▶ **Problem to work on**
In the listing below, print exactly the lines from the first through the one that contains "Ru<sub>2</sub>Al<sub>3</sub> [I4/mmm], O<sub>i</sub>".

▶ **Working data**
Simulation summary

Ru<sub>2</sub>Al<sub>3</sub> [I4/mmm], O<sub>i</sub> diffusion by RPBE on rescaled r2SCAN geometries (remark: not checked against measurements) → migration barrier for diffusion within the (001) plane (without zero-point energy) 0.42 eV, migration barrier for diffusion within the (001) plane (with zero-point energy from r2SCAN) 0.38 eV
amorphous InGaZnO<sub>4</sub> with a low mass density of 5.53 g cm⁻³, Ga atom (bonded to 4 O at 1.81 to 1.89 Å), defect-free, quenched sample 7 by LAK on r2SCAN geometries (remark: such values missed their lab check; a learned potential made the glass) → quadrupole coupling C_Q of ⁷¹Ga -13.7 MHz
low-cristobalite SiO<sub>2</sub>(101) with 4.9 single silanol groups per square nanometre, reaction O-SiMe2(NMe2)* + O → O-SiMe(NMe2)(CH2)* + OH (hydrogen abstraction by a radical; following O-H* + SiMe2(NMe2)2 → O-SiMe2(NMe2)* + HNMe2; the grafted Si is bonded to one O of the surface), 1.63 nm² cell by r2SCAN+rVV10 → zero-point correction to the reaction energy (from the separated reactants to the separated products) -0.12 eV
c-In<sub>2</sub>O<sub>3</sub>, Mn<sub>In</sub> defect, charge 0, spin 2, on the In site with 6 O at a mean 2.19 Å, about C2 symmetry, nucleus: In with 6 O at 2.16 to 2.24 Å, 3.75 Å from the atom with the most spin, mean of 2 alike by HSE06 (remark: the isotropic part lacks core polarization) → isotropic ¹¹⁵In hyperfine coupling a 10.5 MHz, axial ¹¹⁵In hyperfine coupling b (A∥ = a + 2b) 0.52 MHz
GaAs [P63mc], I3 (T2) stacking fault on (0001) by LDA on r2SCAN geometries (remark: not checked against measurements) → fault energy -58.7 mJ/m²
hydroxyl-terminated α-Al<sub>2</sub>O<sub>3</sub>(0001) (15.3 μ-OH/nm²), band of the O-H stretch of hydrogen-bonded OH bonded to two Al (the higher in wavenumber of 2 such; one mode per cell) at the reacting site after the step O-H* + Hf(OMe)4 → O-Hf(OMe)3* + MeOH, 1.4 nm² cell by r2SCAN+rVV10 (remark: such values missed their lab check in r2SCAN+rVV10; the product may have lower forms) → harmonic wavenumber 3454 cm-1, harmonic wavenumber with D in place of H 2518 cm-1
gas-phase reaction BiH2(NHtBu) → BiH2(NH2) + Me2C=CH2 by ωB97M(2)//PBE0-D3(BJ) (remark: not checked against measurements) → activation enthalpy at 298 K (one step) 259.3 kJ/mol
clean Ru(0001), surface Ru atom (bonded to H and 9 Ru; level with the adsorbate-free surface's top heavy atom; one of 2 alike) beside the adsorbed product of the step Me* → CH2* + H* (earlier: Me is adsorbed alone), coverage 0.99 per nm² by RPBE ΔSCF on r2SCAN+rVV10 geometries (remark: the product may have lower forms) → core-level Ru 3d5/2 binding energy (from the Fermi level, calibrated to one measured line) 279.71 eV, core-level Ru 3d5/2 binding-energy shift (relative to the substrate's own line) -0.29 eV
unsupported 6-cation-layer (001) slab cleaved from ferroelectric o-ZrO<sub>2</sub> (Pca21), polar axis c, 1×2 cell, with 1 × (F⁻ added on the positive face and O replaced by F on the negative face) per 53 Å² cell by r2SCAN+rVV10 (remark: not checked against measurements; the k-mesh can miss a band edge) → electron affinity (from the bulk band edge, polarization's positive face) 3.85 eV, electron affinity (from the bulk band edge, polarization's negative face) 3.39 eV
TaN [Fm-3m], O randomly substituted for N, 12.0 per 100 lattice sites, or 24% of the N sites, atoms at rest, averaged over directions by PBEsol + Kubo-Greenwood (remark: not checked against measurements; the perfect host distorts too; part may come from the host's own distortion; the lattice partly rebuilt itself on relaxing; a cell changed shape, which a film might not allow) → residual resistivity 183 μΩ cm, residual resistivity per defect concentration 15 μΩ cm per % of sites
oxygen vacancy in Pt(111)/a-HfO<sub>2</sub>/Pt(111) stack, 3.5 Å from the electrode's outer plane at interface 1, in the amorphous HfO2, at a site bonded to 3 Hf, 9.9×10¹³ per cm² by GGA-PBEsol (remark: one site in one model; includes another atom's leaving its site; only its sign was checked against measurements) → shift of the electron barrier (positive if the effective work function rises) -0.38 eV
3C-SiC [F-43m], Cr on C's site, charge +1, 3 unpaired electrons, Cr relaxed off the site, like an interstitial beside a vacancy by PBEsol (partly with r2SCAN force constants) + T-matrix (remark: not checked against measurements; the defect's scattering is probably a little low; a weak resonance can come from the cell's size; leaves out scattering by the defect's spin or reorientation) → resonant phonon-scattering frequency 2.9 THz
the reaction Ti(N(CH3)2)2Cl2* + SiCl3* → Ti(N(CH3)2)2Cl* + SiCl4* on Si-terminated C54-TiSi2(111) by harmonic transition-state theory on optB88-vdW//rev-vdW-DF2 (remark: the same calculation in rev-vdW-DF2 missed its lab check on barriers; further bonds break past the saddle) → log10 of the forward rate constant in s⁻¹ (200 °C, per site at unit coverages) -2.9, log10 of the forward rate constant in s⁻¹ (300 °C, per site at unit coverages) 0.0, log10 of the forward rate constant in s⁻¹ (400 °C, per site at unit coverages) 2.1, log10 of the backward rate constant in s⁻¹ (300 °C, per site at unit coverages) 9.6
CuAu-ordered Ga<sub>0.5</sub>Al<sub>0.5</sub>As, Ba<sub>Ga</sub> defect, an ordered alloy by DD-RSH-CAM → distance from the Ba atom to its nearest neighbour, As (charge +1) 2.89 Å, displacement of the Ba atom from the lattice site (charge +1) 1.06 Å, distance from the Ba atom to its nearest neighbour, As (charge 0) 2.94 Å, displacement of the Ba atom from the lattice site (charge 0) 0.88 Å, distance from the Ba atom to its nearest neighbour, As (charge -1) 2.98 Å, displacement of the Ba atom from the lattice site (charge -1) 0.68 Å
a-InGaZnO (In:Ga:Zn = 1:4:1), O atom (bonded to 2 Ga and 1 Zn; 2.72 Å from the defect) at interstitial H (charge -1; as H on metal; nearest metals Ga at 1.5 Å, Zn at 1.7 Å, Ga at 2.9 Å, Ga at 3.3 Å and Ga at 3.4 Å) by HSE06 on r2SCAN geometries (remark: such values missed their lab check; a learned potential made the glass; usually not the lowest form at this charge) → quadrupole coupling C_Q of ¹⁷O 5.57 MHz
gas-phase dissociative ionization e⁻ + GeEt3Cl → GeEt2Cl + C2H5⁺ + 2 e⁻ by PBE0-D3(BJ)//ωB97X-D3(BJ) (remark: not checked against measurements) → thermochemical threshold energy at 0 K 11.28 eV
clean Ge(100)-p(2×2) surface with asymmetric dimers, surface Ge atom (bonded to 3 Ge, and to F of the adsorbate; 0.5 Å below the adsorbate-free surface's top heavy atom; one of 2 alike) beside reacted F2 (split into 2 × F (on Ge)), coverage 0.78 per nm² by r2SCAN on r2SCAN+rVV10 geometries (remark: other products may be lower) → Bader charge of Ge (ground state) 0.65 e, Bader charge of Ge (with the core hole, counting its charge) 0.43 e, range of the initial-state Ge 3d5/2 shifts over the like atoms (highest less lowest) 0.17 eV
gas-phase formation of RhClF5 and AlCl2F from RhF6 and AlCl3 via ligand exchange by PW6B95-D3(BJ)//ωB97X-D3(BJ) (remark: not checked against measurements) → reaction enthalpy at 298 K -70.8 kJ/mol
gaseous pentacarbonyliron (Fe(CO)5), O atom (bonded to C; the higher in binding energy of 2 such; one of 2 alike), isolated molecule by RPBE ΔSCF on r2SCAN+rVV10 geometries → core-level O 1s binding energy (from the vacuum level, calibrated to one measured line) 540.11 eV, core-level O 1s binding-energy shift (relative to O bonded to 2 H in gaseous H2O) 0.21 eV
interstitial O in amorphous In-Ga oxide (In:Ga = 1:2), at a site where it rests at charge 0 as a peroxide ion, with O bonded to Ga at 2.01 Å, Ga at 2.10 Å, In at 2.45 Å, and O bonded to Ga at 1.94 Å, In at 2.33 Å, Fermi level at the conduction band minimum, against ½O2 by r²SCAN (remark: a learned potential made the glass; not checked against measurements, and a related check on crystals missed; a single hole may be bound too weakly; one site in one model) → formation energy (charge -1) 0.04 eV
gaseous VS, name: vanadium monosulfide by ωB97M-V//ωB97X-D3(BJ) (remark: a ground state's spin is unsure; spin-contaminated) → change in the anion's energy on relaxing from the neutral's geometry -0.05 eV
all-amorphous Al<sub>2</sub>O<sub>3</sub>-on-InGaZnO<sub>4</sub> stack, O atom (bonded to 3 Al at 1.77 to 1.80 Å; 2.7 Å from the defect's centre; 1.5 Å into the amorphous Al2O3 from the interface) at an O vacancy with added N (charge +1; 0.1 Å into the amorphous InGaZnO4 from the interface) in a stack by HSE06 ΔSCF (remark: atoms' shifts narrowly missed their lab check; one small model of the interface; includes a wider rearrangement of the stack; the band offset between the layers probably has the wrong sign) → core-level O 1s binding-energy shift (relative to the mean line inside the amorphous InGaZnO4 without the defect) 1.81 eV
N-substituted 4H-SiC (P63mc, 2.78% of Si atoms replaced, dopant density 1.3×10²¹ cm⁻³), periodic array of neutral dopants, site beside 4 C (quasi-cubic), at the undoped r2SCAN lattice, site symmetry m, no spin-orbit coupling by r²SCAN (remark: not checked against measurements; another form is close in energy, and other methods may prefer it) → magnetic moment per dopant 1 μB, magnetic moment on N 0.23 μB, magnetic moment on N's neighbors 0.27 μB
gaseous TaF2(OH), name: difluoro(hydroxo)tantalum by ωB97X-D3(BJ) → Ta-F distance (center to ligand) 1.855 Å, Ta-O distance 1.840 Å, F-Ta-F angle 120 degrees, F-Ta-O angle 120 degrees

▶ **Response**
Simulation summary

Ru<sub>2</sub>Al<sub>3</sub> [I4/mmm], O<sub>i</sub> diffusion by RPBE on rescaled r2SCAN geometries (remark: not checked against measurements) → migration barrier for diffusion within the (001) plane (without zero-point energy) 0.42 eV, migration barrier for diffusion within the (001) plane (with zero-point energy from r2SCAN) 0.38 eV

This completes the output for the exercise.